### Work task
Transcribe the data below verbatim from the line with "Calculations on the (0 0 1) YTh2SrSi4" to the line with "Calculations on the (11-20)". Include both of those lines.

### Data listing
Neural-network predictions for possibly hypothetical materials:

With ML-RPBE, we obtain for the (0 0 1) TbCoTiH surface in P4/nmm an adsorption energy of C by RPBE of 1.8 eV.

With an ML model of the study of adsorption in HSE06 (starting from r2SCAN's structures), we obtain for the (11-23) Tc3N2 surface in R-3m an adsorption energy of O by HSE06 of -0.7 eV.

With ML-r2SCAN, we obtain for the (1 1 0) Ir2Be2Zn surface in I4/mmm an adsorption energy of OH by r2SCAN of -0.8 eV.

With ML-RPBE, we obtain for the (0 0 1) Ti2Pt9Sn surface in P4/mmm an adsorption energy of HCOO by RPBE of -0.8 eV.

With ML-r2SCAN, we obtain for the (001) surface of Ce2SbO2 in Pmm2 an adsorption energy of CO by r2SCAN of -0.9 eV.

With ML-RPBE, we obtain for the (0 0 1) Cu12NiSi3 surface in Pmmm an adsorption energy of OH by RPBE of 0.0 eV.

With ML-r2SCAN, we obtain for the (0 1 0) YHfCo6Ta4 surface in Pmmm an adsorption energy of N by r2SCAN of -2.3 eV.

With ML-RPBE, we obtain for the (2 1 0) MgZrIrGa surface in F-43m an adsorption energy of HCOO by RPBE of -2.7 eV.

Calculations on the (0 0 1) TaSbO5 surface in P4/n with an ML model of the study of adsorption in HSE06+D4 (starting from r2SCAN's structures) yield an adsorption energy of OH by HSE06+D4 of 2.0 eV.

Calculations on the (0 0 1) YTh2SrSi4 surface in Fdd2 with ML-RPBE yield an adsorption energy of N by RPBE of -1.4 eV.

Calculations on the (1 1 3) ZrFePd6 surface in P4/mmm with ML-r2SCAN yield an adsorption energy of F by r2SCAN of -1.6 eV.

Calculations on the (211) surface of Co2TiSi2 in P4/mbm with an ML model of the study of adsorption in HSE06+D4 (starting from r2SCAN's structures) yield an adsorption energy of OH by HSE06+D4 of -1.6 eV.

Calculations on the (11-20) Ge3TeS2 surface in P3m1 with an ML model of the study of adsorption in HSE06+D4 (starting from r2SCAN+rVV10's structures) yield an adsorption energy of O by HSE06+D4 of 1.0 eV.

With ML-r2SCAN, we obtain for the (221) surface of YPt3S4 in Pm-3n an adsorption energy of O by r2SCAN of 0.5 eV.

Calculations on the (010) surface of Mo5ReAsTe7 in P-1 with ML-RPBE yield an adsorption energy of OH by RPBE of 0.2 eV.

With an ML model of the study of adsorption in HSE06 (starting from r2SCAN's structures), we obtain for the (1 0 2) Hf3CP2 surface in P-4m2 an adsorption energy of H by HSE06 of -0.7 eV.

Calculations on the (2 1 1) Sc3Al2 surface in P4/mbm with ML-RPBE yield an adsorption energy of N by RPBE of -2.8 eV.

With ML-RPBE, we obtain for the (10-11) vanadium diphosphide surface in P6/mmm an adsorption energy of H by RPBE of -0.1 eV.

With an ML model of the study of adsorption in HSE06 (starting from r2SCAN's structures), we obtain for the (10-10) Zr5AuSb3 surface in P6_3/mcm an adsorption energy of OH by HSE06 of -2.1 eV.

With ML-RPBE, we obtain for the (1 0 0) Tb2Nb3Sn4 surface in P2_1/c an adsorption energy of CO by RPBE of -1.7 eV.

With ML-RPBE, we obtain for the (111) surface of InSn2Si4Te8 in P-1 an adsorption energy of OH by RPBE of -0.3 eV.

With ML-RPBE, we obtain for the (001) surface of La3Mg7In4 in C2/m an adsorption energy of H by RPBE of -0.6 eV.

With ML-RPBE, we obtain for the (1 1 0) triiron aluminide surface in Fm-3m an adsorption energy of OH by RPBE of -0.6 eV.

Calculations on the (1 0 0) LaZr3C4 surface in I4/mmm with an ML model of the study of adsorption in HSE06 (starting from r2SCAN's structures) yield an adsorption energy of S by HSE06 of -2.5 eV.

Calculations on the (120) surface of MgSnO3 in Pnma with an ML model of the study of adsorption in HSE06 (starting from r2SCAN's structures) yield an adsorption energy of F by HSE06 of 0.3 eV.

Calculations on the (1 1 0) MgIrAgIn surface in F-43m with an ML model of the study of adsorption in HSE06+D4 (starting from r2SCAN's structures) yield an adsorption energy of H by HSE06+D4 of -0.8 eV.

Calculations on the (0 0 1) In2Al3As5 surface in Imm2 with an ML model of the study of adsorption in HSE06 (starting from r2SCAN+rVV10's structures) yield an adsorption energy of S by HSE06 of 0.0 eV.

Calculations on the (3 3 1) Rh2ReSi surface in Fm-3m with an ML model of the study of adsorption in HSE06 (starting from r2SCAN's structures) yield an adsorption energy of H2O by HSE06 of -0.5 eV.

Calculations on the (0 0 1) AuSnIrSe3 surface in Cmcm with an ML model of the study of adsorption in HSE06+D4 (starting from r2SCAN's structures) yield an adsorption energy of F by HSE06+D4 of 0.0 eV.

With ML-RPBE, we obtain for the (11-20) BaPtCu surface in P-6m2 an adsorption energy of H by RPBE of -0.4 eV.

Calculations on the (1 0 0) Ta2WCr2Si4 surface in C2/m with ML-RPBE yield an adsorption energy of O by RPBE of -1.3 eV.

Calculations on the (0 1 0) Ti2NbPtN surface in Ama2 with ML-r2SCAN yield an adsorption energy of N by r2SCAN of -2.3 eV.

### Written response
Calculations on the (0 0 1) YTh2SrSi4 surface in Fdd2 with ML-RPBE yield an adsorption energy of N by RPBE of -1.4 eV.

Calculations on the (1 1 3) ZrFePd6 surface in P4/mmm with ML-r2SCAN yield an adsorption energy of F by r2SCAN of -1.6 eV.

Calculations on the (211) surface of Co2TiSi2 in P4/mbm with an ML model of the study of adsorption in HSE06+D4 (starting from r2SCAN's structures) yield an adsorption energy of OH by HSE06+D4 of -1.6 eV.

Calculations on the (11-20) Ge3TeS2 surface in P3m1 with an ML model of the study of adsorption in HSE06+D4 (starting from r2SCAN+rVV10's structures) yield an adsorption energy of O by HSE06+D4 of 1.0 eV.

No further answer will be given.